▶ Work request:
Retype each entry below precisely as it reads.

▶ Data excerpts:
((

Relaxed structures: Ama2 Sr2GeSe4(010) on Cmcm Ta3N5(001)

1 cell of Sr2GeSe4(010) on 4 of Ta3N5(001), with [001] along [100]; the film is strained by +4.2% and −0.5% in the plane and −1.2% along its normal. The learned potential PET-MAD placed the film on the substrate, for up to three pairs of terminations. DFT then relaxed up to 6 Å on each side of the interface, with the rest of the substrate held and the rest of the film rigid, and the same atoms of each slab alone.

The strained slab of Ama2 Sr2GeSe4(010) alone (8 Ge, 32 Se and 16 Sr atoms), relaxed in r2SCAN+rVV10:
56
Lattice="-7.7481 0 0 0 -10.2404 0 0 0 33.6" pbc="T T F"
Sr -3.61 -1.356 7.003
Se -4.541 -8.752 7.07
Se -1.719 -3.738 7.13
Sr -7.308 -8.757 8.505
Se -6.331 -5.691 8.605
Se -6.148 -1.936 8.593
Ge -7.716 -3.769 8.706
Ge -3.443 -8.771 9.178
Se -2.027 -0.421 9.294
Se -2.004 -6.95 9.368
Sr -3.675 -4.379 9.614
Se -5.197 -8.818 10.833
Se -0.948 -3.635 10.869
Sr -7.287 -6.276 11.619
Sr -6.982 -1.213 11.57
Se -0.838 -8.937 12.336
Se -5.254 -3.815 12.302
Sr -3.65 -8.935 13.56
Se -2.189 -5.752 13.86
Se -2.19 -1.883 13.863
Ge -3.549 -3.818 13.959
Ge -7.421 -8.938 14.416
Se -6.064 -7.003 14.515
Se -6.064 -0.633 14.514
Sr -7.529 -3.813 14.818
Se -4.711 -3.818 16.039
Se -1.373 -8.939 16.077
Sr -3.21 -6.377 16.798
Sr -3.214 -1.257 16.799
Se -1.379 -3.815 17.52
Se -4.712 -8.937 17.555
Sr -7.524 -8.935 18.779
Se -6.064 -5.752 19.079
Se -6.064 -1.883 19.082
Ge -7.423 -3.818 19.178
Ge -3.547 -8.938 19.635
Se -2.191 -7.003 19.734
Se -2.19 -0.633 19.733
Sr -3.655 -3.813 20.037
Se -5.247 -8.939 21.296
Se -0.837 -3.818 21.258
Sr -6.963 -6.338 22.017
Sr -7.299 -1.147 21.973
Se -0.944 -8.74 22.729
Se -5.202 -3.69 22.761
Sr -3.681 -9.51 23.958
Se -2.014 -1.832 24.218
Se -2.042 -5.535 24.286
Ge -3.453 -3.646 24.412
Ge -7.709 -8.887 24.894
Se -6.136 -7.067 24.998
Se -6.332 -0.571 24.977
Sr -7.317 -3.632 25.067
Se -1.712 -8.864 26.455
Se -4.556 -3.645 26.518
Sr -3.597 -6.487 26.576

))

▶ The completed task:
Relaxed structures: Ama2 Sr2GeSe4(010) on Cmcm Ta3N5(001)

1 cell of Sr2GeSe4(010) on 4 of Ta3N5(001), with [001] along [100]; the film is strained by +4.2% and −0.5% in the plane and −1.2% along its normal. The learned potential PET-MAD placed the film on the substrate, for up to three pairs of terminations. DFT then relaxed up to 6 Å on each side of the interface, with the rest of the substrate held and the rest of the film rigid, and the same atoms of each slab alone.

The strained slab of Ama2 Sr2GeSe4(010) alone (8 Ge, 32 Se and 16 Sr atoms), relaxed in r2SCAN+rVV10:
56
Lattice="-7.7481 0 0 0 -10.2404 0 0 0 33.6" pbc="T T F"
Sr -3.61 -1.356 7.003
Se -4.541 -8.752 7.07
Se -1.719 -3.738 7.13
Sr -7.308 -8.757 8.505
Se -6.331 -5.691 8.605
Se -6.148 -1.936 8.593
Ge -7.716 -3.769 8.706
Ge -3.443 -8.771 9.178
Se -2.027 -0.421 9.294
Se -2.004 -6.95 9.368
Sr -3.675 -4.379 9.614
Se -5.197 -8.818 10.833
Se -0.948 -3.635 10.869
Sr -7.287 -6.276 11.619
Sr -6.982 -1.213 11.57
Se -0.838 -8.937 12.336
Se -5.254 -3.815 12.302
Sr -3.65 -8.935 13.56
Se -2.189 -5.752 13.86
Se -2.19 -1.883 13.863
Ge -3.549 -3.818 13.959
Ge -7.421 -8.938 14.416
Se -6.064 -7.003 14.515
Se -6.064 -0.633 14.514
Sr -7.529 -3.813 14.818
Se -4.711 -3.818 16.039
Se -1.373 -8.939 16.077
Sr -3.21 -6.377 16.798
Sr -3.214 -1.257 16.799
Se -1.379 -3.815 17.52
Se -4.712 -8.937 17.555
Sr -7.524 -8.935 18.779
Se -6.064 -5.752 19.079
Se -6.064 -1.883 19.082
Ge -7.423 -3.818 19.178
Ge -3.547 -8.938 19.635
Se -2.191 -7.003 19.734
Se -2.19 -0.633 19.733
Sr -3.655 -3.813 20.037
Se -5.247 -8.939 21.296
Se -0.837 -3.818 21.258
Sr -6.963 -6.338 22.017
Sr -7.299 -1.147 21.973
Se -0.944 -8.74 22.729
Se -5.202 -3.69 22.761
Sr -3.681 -9.51 23.958
Se -2.014 -1.832 24.218
Se -2.042 -5.535 24.286
Ge -3.453 -3.646 24.412
Ge -7.709 -8.887 24.894
Se -6.136 -7.067 24.998
Se -6.332 -0.571 24.977
Sr -7.317 -3.632 25.067
Se -1.712 -8.864 26.455
Se -4.556 -3.645 26.518
Sr -3.597 -6.487 26.576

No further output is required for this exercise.